What the task requires: Which lines of the listing hold the string "glass"? Copy those lines.

Source information: Begin

Predictions of a model fitted to DFT (not simulated directly)

ML-r2SCAN+D3 run on amorphous As28Si10Se39Te23 (remark: a learned potential made the glass) finished: energy of formation (E_form) = -0.06 eV/atom
ML-r2SCAN+rVV10 run on C11H12ClTaO3 in P-1 finished: me* = 10.1 m_0
ML-DFT-r2SCAN run on Hf7Ti9Tc2B13 in Cmmm finished: electrical resistivity at 300 K = 43.5 μΩ-cm
ML-r2SCAN+rVV10 run on Si–B–H glass (24 at.% Si, 25 at.% B and 51 at.% H, ρ = 2.709 g/cm³) (remark: a learned potential made the glass) finished: formation energy relative to the pure elements = 0.27 eV/atom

# Estimates from a network trained on simulations for materials that may not exist

ML-r2SCAN gives Hf2SnGePd4 (Fm-3m) a compression modulus of 162 GPa. ML-r2SCAN gives RbTlGa2TcF17 (P4/nmm) a conduction-band effective mass of 8.5 m_0. ML-r2SCAN+U gives AlTl3Ga2O9 (Cc) a G-modulus of 46.6 GPa. ML-HSE06 predicts that Y15HfO24 (Cmm2) has a predicted energy band gap of 0.51 eV.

ML estimates for real and hypothetical materials (not first-principles results).

Formula; Symmetry; Case; Theory; Remark; Result
B2NdBiO6; P21/c, #14; -; ML-r2SCAN meta-GGA; -; clamped-ion dielectric permittivity ε(∞) 4.1
CdSb2O6; P3c1, #158; -; ML-r²SCAN+rVV10; -; B_0 150 GPa
CaVF7; P21/m, #11; -; ML-r2SCAN meta-GGA; -; static relative permittivity 11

Source information: End

Expected answer:
ML-r2SCAN+D3 run on amorphous As28Si10Se39Te23 (remark: a learned potential made the glass) finished: energy of formation (E_form) = -0.06 eV/atom
ML-r2SCAN+rVV10 run on Si–B–H glass (24 at.% Si, 25 at.% B and 51 at.% H, ρ = 2.709 g/cm³) (remark: a learned potential made the glass) finished: formation energy relative to the pure elements = 0.27 eV/atom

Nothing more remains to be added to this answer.